(Task)
Find the lines in the records below that contain "magnesium", and report each of them.
***** Given records *****
# Predictions of a model fitted to DFT for known or invented materials

crystal, functional, remark, Schottky barrier to the conduction band [eV]
cubic molybdenum (111)/trigonal ThCu2P2 (0001) stack, ML-r2SCAN+rVV10 with HSE06 band edges, this method failed a lab check, -0.08
monoclinic Pt3Si (10-1)/rhombohedral indium monoselenide (0001) stack, ML-r2SCAN+rVV10 with HSE06 band edges, this method failed a lab check, 0.08
P63/mmc Ti2AlC(0001) on I-42d ZnGeAs2(100), ML-r2SCAN+rVV10 with HSE06 band edges, this method failed a lab check, 0.70
tetragonal tungsten disilicide (001)/tetragonal magnesium antimonate (001) stack, ML-r2SCAN+rVV10 with HSE06 band edges, this method failed a lab check, 0.19
"cubic NdMg2 (111)/cubic magnesium aluminate (111) stack, lattice match 2", ML-r2SCAN+rVV10 with HSE06 band edges, this method failed a lab check; 4f levels left out, 2.07
tetragonal Gd2BiO2 (001)/hexagonal aluminum nitride (10-10) stack, ML-r2SCAN+rVV10 with HSE06 band edges, this method failed a lab check; 4f levels left out, 2.52
cubic SmRh (111)/trigonal zirconium disulfide (0001) stack, ML-r2SCAN+rVV10 with HSE06 band edges, this method failed a lab check; 4f levels left out, 0.21
cubic TaIr3 (111)/orthorhombic yttrium fluoride (010) stack, ML-r2SCAN+rVV10 with HSE06 band edges, this method failed a lab check, 3.93
cubic SrMg (100)/tetragonal tin monoxide (001) stack, ML-r2SCAN+rVV10 with HSE06 band edges, this method failed a lab check, -0.18
monoclinic hafnium tritelluride (001)/monoclinic magnesium metagermanate (110) stack, ML-r2SCAN+rVV10 with HSE06 band edges, this method failed a lab check, 1.62
orthorhombic Pd7Se4 (010)/orthorhombic Cu2CdSiSe4 (110) stack, ML-r2SCAN+rVV10 with HSE06 band edges, this method failed a lab check, 0.77
tetragonal PdHg (101)/cubic zinc telluride (100) stack, ML-r2SCAN+rVV10 with HSE06 band edges, this method failed a lab check, 1.46
Fm-3m LaTe(100) on P-3m1 HfS2(0001), ML-r2SCAN+rVV10 with HSE06 band edges, this method failed a lab check, 0.22
hexagonal niobium nitride (10-10)/cubic lanthanum oxide (110) stack, ML-r2SCAN+rVV10 with HSE06 band edges, this method failed a lab check, 2.24
"trigonal ditantalum nitride (11-2-1)/rhombohedral RbLaO2 (0001) stack, lattice match 2", ML-r2SCAN+rVV10 with HSE06 band edges, this method failed a lab check, 4.18
P63/mmc Ti2GaN(0001) on R3m BaTiO3(11-20), ML-r2SCAN+rVV10 with HSE06 band edges, this method failed a lab check, 0.21
tetragonal Mo3B2 (201)/gallium selenide (0001) [P-6m2] stack, ML-r2SCAN+rVV10 with HSE06 band edges, this method failed a lab check, 0.54
monoclinic niobium diantimonide (001)/orthorhombic zinc chloride (110) stack, ML-r2SCAN+rVV10 with HSE06 band edges, this method failed a lab check, 1.65
orthorhombic V3B4 (001)/cubic strontium selenide (100) stack, ML-r2SCAN+rVV10 with HSE06 band edges, this method failed a lab check, 0.18
trigonal titanium ditelluride (0001)/tetragonal zirconia (101) stack, ML-r2SCAN+rVV10 with HSE06 band edges, this method failed a lab check, 2.84
R-3m LiPb(11-20) on Fm-3m NaF(100), ML-r2SCAN+rVV10 with HSE06 band edges, this method failed a lab check, 2.16
Fm-3m Ni(100) on Pnma YFeO3(001), ML-r2SCAN+rVV10 with HSE06 band edges, this method failed a lab check, 1.12
hexagonal NdGa2 (10-12)/tetragonal platinum(II) sulfide (100) stack, ML-r2SCAN+rVV10 with HSE06 band edges, this method failed a lab check; 4f levels left out, 0.67
cubic niobium (110)/cubic magnesium oxide (100) stack, ML-r2SCAN+rVV10 with HSE06 band edges, this method failed a lab check, 2.61
cubic tantalum nitride (100)/tetragonal zirconia (100) stack, ML-r2SCAN+rVV10 with HSE06 band edges, this method failed a lab check, 1.00
cubic SmRh (100)/tetragonal hafnium silicate (101) stack, ML-r2SCAN+rVV10 with HSE06 band edges, this method failed a lab check; 4f levels left out, 2.93
P63/mmc NbSe2(0001) on Pnma CaSc2O4(001), ML-r2SCAN+rVV10 with HSE06 band edges, this method failed a lab check, 3.81
"monoclinic Pt5Se4 (001)/cubic germanium (110) stack, lattice match 4", ML-r2SCAN+rVV10 with HSE06 band edges, this method failed a lab check, 0.71
orthorhombic titanium digermanide (111)/orthorhombic magnesium dititanate (001) stack, ML-r2SCAN+rVV10 with HSE06 band edges, this method failed a lab check, 1.00
cubic yttrium phosphide (100)/trigonal tin diselenide (0001) stack, ML-r2SCAN+rVV10 with HSE06 band edges, this method failed a lab check, 0.16
cubic LuRh2 (111)/trigonal cadmium metaarsenate (10-12) stack, ML-r2SCAN+rVV10 with HSE06 band edges, this method failed a lab check, 0.05
hexagonal Hf5Ge3 (10-10)/rhombohedral germanium telluride (11-20) stack, ML-r2SCAN+rVV10 with HSE06 band edges, this method failed a lab check, 0.53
*****
(Your response)
tetragonal tungsten disilicide (001)/tetragonal magnesium antimonate (001) stack, ML-r2SCAN+rVV10 with HSE06 band edges, this method failed a lab check, 0.19
"cubic NdMg2 (111)/cubic magnesium aluminate (111) stack, lattice match 2", ML-r2SCAN+rVV10 with HSE06 band edges, this method failed a lab check; 4f levels left out, 2.07
monoclinic hafnium tritelluride (001)/monoclinic magnesium metagermanate (110) stack, ML-r2SCAN+rVV10 with HSE06 band edges, this method failed a lab check, 1.62
cubic niobium (110)/cubic magnesium oxide (100) stack, ML-r2SCAN+rVV10 with HSE06 band edges, this method failed a lab check, 2.61
orthorhombic titanium digermanide (111)/orthorhombic magnesium dititanate (001) stack, ML-r2SCAN+rVV10 with HSE06 band edges, this method failed a lab check, 1.00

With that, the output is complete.